* To do *
Copy, exactly and without additions, every line in the records below from the one holding "Tl 1.657 -5.753 6.726" through the one holding "O -1.804 -1.551 12.557", both ends included.

* Stored data *
O 5.037 -4.584 11.464
Tl 0 -2.953 11.81
Tl -3.355 -2.94 11.841
Tl 3.357 -2.939 11.842
Tl -1.681 -8.562 11.855
Tl 1.684 -8.562 11.854
O 0.002 -7.059 12.677
O -3.388 -7.046 12.661
O 3.39 -7.046 12.66
O -1.686 -1.434 12.667
O 1.687 -1.435 12.667

O in place of one Tl atom (Ca20O51Tl19, charge +2, atomic moments summing to 0.9 μB), loosely relaxed in r2SCAN:
90
Lattice="-8.4128 -5.622 0 8.4128 -5.622 0 0 0 13.4348" pbc="T T T"
Tl -1.682 -5.524 0.022
Tl -5.054 -5.39 0.099
O 0.209 -0.34 0.237
O -1.742 -9.342 0.378
O 1.811 -9.309 0.422
O 3.365 -3.765 0.438
O -3.384 -3.837 0.507
O 0.037 -3.762 0.451
Ca 0.027 -8.175 1.406
Ca -1.699 -2.472 1.39
Ca -3.359 -8.03 1.46
Ca 3.411 -7.977 1.48
Ca 1.755 -2.543 1.534
O 0.116 -0.72 1.551
O -1.667 -6.448 1.921
O 1.697 -6.419 1.921
O 5.159 -6.39 1.94
O -5.103 -6.426 1.952
O -0.002 -9.365 3.35
O 1.693 -3.775 3.335
O -1.668 -3.726 3.255
Ca 0.002 -5.353 3.404
O -5.051 -3.67 3.359
O 5.043 -3.671 3.369
Ca -6.675 -5.275 3.467
Ca -3.343 -5.285 3.458
Ca 3.364 -5.309 3.49
Ca 6.674 -5.272 3.483
O 0.011 -1.12 4.459
O -1.687 -6.651 4.783
O 1.673 -6.659 4.782
O -5.073 -6.626 4.786
O 5.056 -6.616 4.794
Tl -1.674 -2.707 5.083
Tl 1.671 -2.707 5.137
Tl -3.402 -8.271 5.165
Tl -0.009 -8.302 5.155
Tl 3.388 -8.277 5.156
O -3.344 -4.207 5.916
O -0.006 -4.182 5.951
O 3.337 -4.185 5.958
O -1.572 -9.942 6.071
O 1.559 -9.939 6.076
Tl -0.007 -0.206 6.536
Tl -1.665 -5.758 6.738
Tl 1.657 -5.753 6.726
Tl -5.037 -5.742 6.737
Tl 5.03 -5.752 6.759
O -1.595 -1.737 7.146
O -3.381 -7.466 7.181
O -0.011 -7.461 7.198
O 3.362 -7.472 7.161
O 1.592 -1.714 7.198
Ca -3.352 -3.217 8.145
Ca -1.724 -8.792 8.249
Ca 1.703 -8.768 8.239
Ca -0.007 -3.195 8.198
Ca 3.334 -3.201 8.193
O -5.048 -4.836 8.638
O -1.683 -4.822 8.631
O 1.67 -4.828 8.623
O 5.018 -4.826 8.642
O -0.015 -10.2 9.193
O 4.974 -7.607 9.98
O -5.059 -7.582 10.094
O -1.718 -7.506 10.08
O 1.686 -7.522 10.09
Ca -6.666 -5.971 10.115
O 0.054 -1.932 10.073
Ca 6.657 -6.063 10.238
Ca 3.365 -5.954 10.196
Ca -3.377 -5.925 10.236
Ca -0.002 -5.949 10.201
O -0.009 -10.134 10.705
O 5.08 -4.624 11.445
O -5.091 -4.661 11.492
O -1.695 -4.62 11.498
O 1.689 -4.571 11.482
Tl -1.668 -8.525 11.87
Tl 1.72 -8.531 11.891
Tl -3.426 -2.961 11.854
Tl -0.07 -2.995 11.852
Tl 3.481 -3.041 11.851
O -1.804 -1.551 12.557
O -3.455 -6.965 12.677
O 0.011 -6.993 12.654
O 3.435 -6.953 12.665
O 1.224 -1.05 13.022
Tl 1.723 -5.515 13.433
Tl 5.247 -5.505 13.431

O in place of one Tl atom (Ca20O51Tl19, charge -2, atomic moments summing to 0.9 μB), loosely relaxed in r2SCAN:
90
Lattice="-8.4128 -5.622 0 8.4128 -5.622 0 0 0 13.4348" pbc="T T T"
Tl 0.001 -11.126 0.013
Tl -5.056 -5.502 0.026
Tl 5.058 -5.502 0.025
O 0 -3.804 0.422
O -1.676 -9.416 0.455
O 1.676 -9.416 0.456
O -3.366 -3.809 0.481
O 3.366 -3.809 0.481
Ca 0.001 -8.003 1.432
Ca -3.369 -8.054 1.48
Ca 3.37 -8.054 1.479
Ca -1.664 -2.46 1.478
Ca 1.665 -2.459 1.478
O -5.066 -6.446 1.923
O -1.698 -6.425 1.892
O 1.701 -6.424 1.892
O 5.067 -6.447 1.923
O 0.001 -0.799 1.932
O -0.005 -9.467 3.199
O -5.138 -3.73 3.296
O -1.656 -3.728 3.322
O 1.655 -3.727 3.321
O 5.136 -3.73 3.296
Ca -3.384 -5.253 3.488
Ca 3.383 -5.252 3.486
Ca 0 -5.463 3.605
Ca -6.67 -5.411 3.562
Ca 6.668 -5.412 3.562
O 0.015 -8.282 3.824
O -5.015 -6.721 4.735
O 5.012 -6.72 4.735
O -0.001 -1.063 4.732
O -1.856 -6.489 4.786
O 1.858 -6.485 4.787
Tl -3.174 -8.284 5.133
Tl 3.17 -8.283 5.133
Tl -1.73 -2.726 5.174
Tl 1.729 -2.725 5.175
O -3.451 -4.142 5.934
O 3.451 -4.139 5.935
O -1.778 -9.976 5.954
O 1.778 -9.977 5.954
O 0 -4.211 5.953
Tl 0 -0.05 6.646
Tl -5.01 -5.761 6.723
Tl 5.009 -5.761 6.723
Tl -1.643 -5.791 6.774
Tl 1.643 -5.79 6.776
O -3.338 -7.404 7.245
O 3.338 -7.405 7.244
O -1.689 -1.789 7.199
O 1.69 -1.788 7.201
O 0.001 -7.166 7.655
Ca -1.644 -8.792 8.115
Ca 1.644 -8.793 8.116
Ca -3.398 -3.175 8.165
Ca 3.397 -3.175 8.166
Ca 0 -3.147 8.161
O -0.001 -10.43 8.618
O -1.714 -4.76 8.646
O 1.714 -4.759 8.648
O -5.044 -4.816 8.673
O 5.044 -4.817 8.672
Ca 0 -6.055 9.924
O -1.74 -7.588 10.045
O 1.74 -7.588 10.045
O -5.063 -7.535 10.048
O 5.064 -7.536 10.047
O 0 -1.898 10.037
Ca -6.724 -5.922 10.127
Ca -3.375 -5.937 10.145
Ca 3.377 -5.938 10.145
Ca 6.725 -5.922 10.127
O 0.002 -10.237 11.479
O -5.039 -4.615 11.5
O -1.697 -4.611 11.467
O 1.7 -4.611 11.467
O 5.04 -4.615 11.5
Tl 0.001 -2.962 11.825
Tl -1.688 -8.565 11.87
Tl 1.69 -8.565 11.87
Tl -3.36 -2.939 11.867
Tl 3.362 -2.939 11.867
O -3.381 -7.032 12.672
O 0.001 -7.037 12.671
O 3.383 -7.032 12.671
O -1.678 -1.413 12.677
O 1.679 -1.413 12.677
Tl -1.685 -5.493 13.425
Tl 1.686 -5.493 13.424

Ca in place of one O atom (Ca21O49Tl20, charge +2), loosely relaxed in r2SCAN:
90
Lattice="-8.4128 -5.622 0 8.4128 -5.622 0 0 0 13.4348" pbc="T T T"
Tl -5.023 -5.512 0.034
Tl -1.644 -5.486 0.015
Tl 1.676 -5.486 0.012
Tl 5.053 -5.513 0.035
O -3.333 -3.817 0.442
O 0.016 -3.811 0.436
O 3.364 -3.816 0.439
O -1.631 -9.494 0.472
O 1.663 -9.492 0.463
Ca -3.342 -8.064 1.438
Ca 3.377 -8.062 1.436
Ca 0.019 -8.073 1.486
Ca -1.658 -2.434 1.483
Ca 1.693 -2.434 1.482
O -5.005 -6.462 1.886
O 5.042 -6.46 1.888
O -1.659 -6.435 1.895
O 1.692 -6.434 1.893
O 0.016 -0.821 1.913
O -5.015 -3.746 3.206
O 5 -3.744 3.211
O -0.013 -9.318 3.321
O -1.67 -3.708 3.328
O 1.652 -3.707 3.328
Ca -3.357 -5.297 3.433
Ca 3.341 -5.293 3.435
Ca -6.748 -5.28 3.492
Ca -0.009 -5.313 3.48
Ca 6.73 -5.285 3.485
O -5.078 -6.651 4.682
O 5.05 -6.649 4.679
O -1.675 -6.688 4.777
O 1.645 -6.693 4.778
O -0.017 -0.951 4.901
Tl -3.486 -8.278 5.003
Tl 3.46 -8.275 4.995
Tl -1.639 -2.636 5.124
Tl 1.607 -2.632 5.12
Tl -0.021 -8.366 5.184
O -1.866 -9.744 5.807
O 1.837 -9.747 5.789
O -0.014 -4.267 5.943
O -3.384 -4.228 5.935
O 3.356 -4.231 5.931
Tl -5.113 -5.759 6.677
Tl 5.086 -5.757 6.676
Tl -1.715 -5.714 6.671
Tl 1.689 -5.709 6.666
Tl -0.016 -0.05 7.036
O -3.545 -7.322 7.113
O 3.524 -7.32 7.113
O -1.717 -1.865 7.182
O 1.686 -1.866 7.177
O -0.016 -7.708 7.356
Ca -2.089 -8.702 7.847
Ca 2.056 -8.7 7.813
Ca -0.017 -3.187 8.133
Ca 3.27 -3.234 8.149
Ca -3.304 -3.242 8.153
O -1.68 -4.891 8.629
O 1.655 -4.886 8.624
O -5.136 -4.829 8.64
O 5.087 -4.835 8.645
Ca 0.01 -9.002 9.54
O -1.627 -7.678 9.97
O 1.645 -7.673 9.962
O -4.942 -7.642 10.039
O 4.965 -7.642 10.043
O 0.011 -1.912 10.007
Ca 3.341 -5.986 10.136
Ca -3.317 -5.991 10.168
Ca 0.01 -5.851 10.151
Ca -6.57 -6.114 10.296
Ca 6.591 -6.119 10.302
O 0.012 -10.253 11.296
O -5.031 -4.652 11.505
O 5.066 -4.65 11.508
O -1.651 -4.645 11.46
O 1.684 -4.647 11.455
Tl 0.017 -2.941 11.849
Tl 1.8 -8.531 11.948
Tl -3.343 -3.002 11.872
Tl 3.376 -3.005 11.868
Tl -1.764 -8.535 11.957
O 0.015 -7.092 12.584
O -3.325 -7.037 12.602
O 3.356 -7.039 12.609
O -1.651 -1.398 12.611
O 1.682 -1.395 12.611
Tl 0.016 -11.134 13.416

Ca in place of one O atom (Ca21O49Tl20, charge +4), loosely relaxed in r2SCAN:
90
Lattice="-8.4128 -5.622 0 8.4128 -5.622 0 0 0 13.4348" pbc="T T T"
Tl -1.701 -5.427 0.024
Tl 1.695 -5.427 0.025
O -1.553 -9.39 0.362
O 1.545 -9.391 0.359
O -3.391 -3.733 0.387
O 3.384 -3.734 0.388
O -0.003 -3.788 0.493
Tl -0.005 -10.93 0.786
Ca -3.371 -8.02 1.482
Ca 3.365 -8.02 1.482
Ca -0.003 -7.881 1.501
Ca -1.702 -2.433 1.506
Ca 1.696 -2.432 1.506
O -5.07 -6.369 1.848
O 5.066 -6.369 1.846
O -1.717 -6.374 1.902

* Output for this exercise *
Tl 1.657 -5.753 6.726
Tl -5.037 -5.742 6.737
Tl 5.03 -5.752 6.759
O -1.595 -1.737 7.146
O -3.381 -7.466 7.181
O -0.011 -7.461 7.198
O 3.362 -7.472 7.161
O 1.592 -1.714 7.198
Ca -3.352 -3.217 8.145
Ca -1.724 -8.792 8.249
Ca 1.703 -8.768 8.239
Ca -0.007 -3.195 8.198
Ca 3.334 -3.201 8.193
O -5.048 -4.836 8.638
O -1.683 -4.822 8.631
O 1.67 -4.828 8.623
O 5.018 -4.826 8.642
O -0.015 -10.2 9.193
O 4.974 -7.607 9.98
O -5.059 -7.582 10.094
O -1.718 -7.506 10.08
O 1.686 -7.522 10.09
Ca -6.666 -5.971 10.115
O 0.054 -1.932 10.073
Ca 6.657 -6.063 10.238
Ca 3.365 -5.954 10.196
Ca -3.377 -5.925 10.236
Ca -0.002 -5.949 10.201
O -0.009 -10.134 10.705
O 5.08 -4.624 11.445
O -5.091 -4.661 11.492
O -1.695 -4.62 11.498
O 1.689 -4.571 11.482
Tl -1.668 -8.525 11.87
Tl 1.72 -8.531 11.891
Tl -3.426 -2.961 11.854
Tl -0.07 -2.995 11.852
Tl 3.481 -3.041 11.851
O -1.804 -1.551 12.557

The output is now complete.